Go through the records below line by line and report how many lines include "force", giving the number only.

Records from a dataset
=== Begin Enclosure ===

tetragonal CeFe2P2(100) [I4/mmm, No. 139] (thickness t = 3.8 Å) was studied in HSE06 (remark: doubtful: it includes the strain energy of another functional's geometry), where its surface energy σ equals 1.74 J/m2.
Within PBEsol, the (0001) surface of Co2Ga2Sn [P-3m1] (14.6 Å film) is found to have a surface energy σ of 1.62 J/m2.
The (101) surface of CaNi4Sn2 [I4/mcm] (5.4 Å film) was studied in CHGNet 0.3.0 (machine-learned potential), where its surface energy σ equals 0.92 J/m2.
Within MS0, the (010) surface of ZrTi2WN2 [Amm2] (3.5 Å film) (remark: doubtful: it includes the strain energy of another functional's geometry) is found to have a surface energy σ of 2.31 J/m2.
Fe$_3$CoNi$_3$(11-20) surface [R3m] (4.9 Å film) was studied in MEAM (force field), where its surface energy σ equals 2.14 J/m2.
Hf$_2$Te$_3$(11-20) surface [R-3] (10.3 Å film) was studied in vdW-DF-cx (remark: doubtful: it includes the strain energy of another functional's geometry), where its surface energy σ equals 0.83 J/m2.
Within PBEsol, Ca$_2$Rh(111) surface [Fm-3m] (11.8 Å film) is found to have a surface energy σ of 0.60 J/m2.
Mg$_4$Au$_3$As(10-10) surface [R-3m] (4.0 Å film) was studied in MS-B86bl (remark: doubtful: it includes the strain energy of another functional's geometry), where its surface energy σ equals 0.82 J/m2.
Within HSE06, the (10-10) surface of IrNi [R-3m] (3.8 Å film) (remark: doubtful: it includes the strain energy of another functional's geometry) is found to have a surface energy σ of 1.98 J/m2.
Within r2SCAN+D3(BJ)+SOC, Al$_5$PAsSb$_3$(010) surface [Imm2] (6.3 Å film) (remark: doubtful: it includes the strain energy of another functional's geometry) is found to have a surface energy σ of 0.88 J/m2.
Within PBEsol, the (110) surface of ScAuAgGa [F-43m] (9.2 Å film) is found to have a surface energy σ of 1.16 J/m2.
Within vdW-DF3-opt1, Rh$_2$Au$_3$Zn$_4$(10-10) surface [P-3m1] (3.7 Å film) (remark: doubtful: it includes the strain energy of another functional's geometry) is found to have a surface energy σ of 1.54 J/m2.
Within HSE06, NiB$_4$(11-20) surface [R-3m] (7.2 Å film) (remark: doubtful: it includes the strain energy of another functional's geometry) is found to have a surface energy σ of 2.51 J/m2.
Within HISS+SOC, BaPd$_2$Sn$_2$(100) surface [P4/nmm] (7.1 Å film) (remark: doubtful: it includes the strain energy of another functional's geometry) is found to have a surface energy σ of 0.80 J/m2.
Within LDA, double perovskite Cs$_2$AgAuCl$_6$(100) surface [I4/mmm] (3.6 Å film) (remark: doubtful: it includes the strain energy of another functional's geometry) is found to have a surface energy σ of 0.26 J/m2.
Within r2SCAN, Mg$_3$Ag$_3$Zn$_2$(100) surface [Immm] (8.3 Å film) is found to have a surface energy σ of 1.04 J/m2.
The (11-20) surface of Ba6Sr8Ni [R-3] (11.3 Å film) was studied in HSE06 (remark: doubtful: it includes the strain energy of another functional's geometry), where its surface energy σ equals 0.35 J/m2.
Within vdW-DF3-opt2, Ba$_8$La(100) surface [I4/mmm] (6.3 Å film) (remark: doubtful: it includes the strain energy of another functional's geometry) is found to have a surface energy σ of 0.46 J/m2.
The (100) surface of Sr2ZnPBi [Cmc21] (8.8 Å film) was studied in r2SCAN, where its surface energy σ equals 0.64 J/m2.
TiNi$_3$Zn$_2$(110) surface [P4/mmm] (7.7 Å film) was studied in WC (remark: doubtful: it includes the strain energy of another functional's geometry), where its surface energy σ equals 2.17 J/m2.
Within PBEsol, La$_3$Y$_2$(10-11) surface [R-3m] (9.3 Å film) is found to have a surface energy σ of 1.03 J/m2.
Sc$_2$Se$_3$(010) surface [P2$_1$/m] (9.5 Å film) was studied in PET-OMat-S (machine-learned potential), where its surface energy σ equals 0.62 J/m2.
Within HSE06, Ti$_3$InN(100) surface [C2/m] (17.7 Å film) (remark: doubtful: it includes the strain energy of another functional's geometry) is found to have a surface energy σ of 1.71 J/m2.
Fe$_2$Ni$_5$(11-20) surface [R-3m] (3.7 Å film) was studied in EAM (force field), where its surface energy σ equals 1.99 J/m2.
PdAgSn$_4$(101) surface [P4/mmm] (11.4 Å film) was studied in HSE06 (remark: doubtful: it includes the strain energy of another functional's geometry), where its surface energy σ equals 0.52 J/m2.
Within r2SCAN, MgLa$_2$N$_2$(101) surface [I4/mmm] (10.8 Å film) is found to have a surface energy σ of 1.12 J/m2.
Y$_2$RhAl$_4$Ge$_2$(100) surface [I4/mmm] (8.3 Å film) was studied in N12 (remark: doubtful: it includes the strain energy of another functional's geometry), where its surface energy σ equals 1.52 J/m2.
Within HSE06, CrPtNi$_3$(010) surface [C2/m] (7.2 Å film) (remark: doubtful: it includes the strain energy of another functional's geometry) is found to have a surface energy σ of 2.31 J/m2.
The (001) surface of Ti6Co5Cu [Immm] (12.5 Å film) was studied in MACE-MPA-0 (machine-learned potential), where its surface energy σ equals 1.88 J/m2.
Within WC, Cs$_2$Ga$_3$(101) surface [I4/mmm] (17.3 Å film) (remark: doubtful: it includes the strain energy of another functional's geometry) is found to have a surface energy σ of 0.15 J/m2.
Within PET-OMat-S (machine-learned potential), CaRhGa$_3$(100) surface [I4mm] (12.6 Å film) is found to have a surface energy σ of 0.79 J/m2.
LaIrGe(11-20) surface [P6$_3$/mmc] (8.5 Å film) was studied in r2SCAN, where its surface energy σ equals 1.23 J/m2.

=== End Enclosure ===

- _Answer to this task_:
2